Check every line of the entries below for "strain", and copy the lines that have it.
───── Data to use
{"compound": "In3GaP2As2", "space_group": "Cm", "system": "+3% biaxial strain in the (001) plane", "method": "PET-OMAD-S (machine-learned potential)", "atomic volume [A^3/atom]": 26.2}
{"compound": "Li2NiIn", "space_group": "F-43m", "system": "-2.4% biaxial strain in the (111) plane", "method": "DFT-LDA", "atomic volume [A^3/atom]": 13.3}
{"compound": "MoSb2", "space_group": "Pnnm", "system": "-0.8% biaxial strain in the (001) plane", "method": "DFT (PBEsol)", "atomic volume [A^3/atom]": 22.6}
{"compound": "SnSi3O8", "space_group": "C2", "method": "LDA+U", "atomic volume [A^3/atom]": 12.6}
{"compound": "In2PAs", "space_group": "P-4m2", "system": "+1.2% biaxial strain in the (001) plane", "method": "GFN1-xTB (tight binding)", "atomic volume [A^3/atom]": 27.5}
──────────
Response to this exercise>
{"compound": "In3GaP2As2", "space_group": "Cm", "system": "+3% biaxial strain in the (001) plane", "method": "PET-OMAD-S (machine-learned potential)", "atomic volume [A^3/atom]": 26.2}
{"compound": "Li2NiIn", "space_group": "F-43m", "system": "-2.4% biaxial strain in the (111) plane", "method": "DFT-LDA", "atomic volume [A^3/atom]": 13.3}
{"compound": "MoSb2", "space_group": "Pnnm", "system": "-0.8% biaxial strain in the (001) plane", "method": "DFT (PBEsol)", "atomic volume [A^3/atom]": 22.6}
{"compound": "In2PAs", "space_group": "P-4m2", "system": "+1.2% biaxial strain in the (001) plane", "method": "GFN1-xTB (tight binding)", "atomic volume [A^3/atom]": 27.5}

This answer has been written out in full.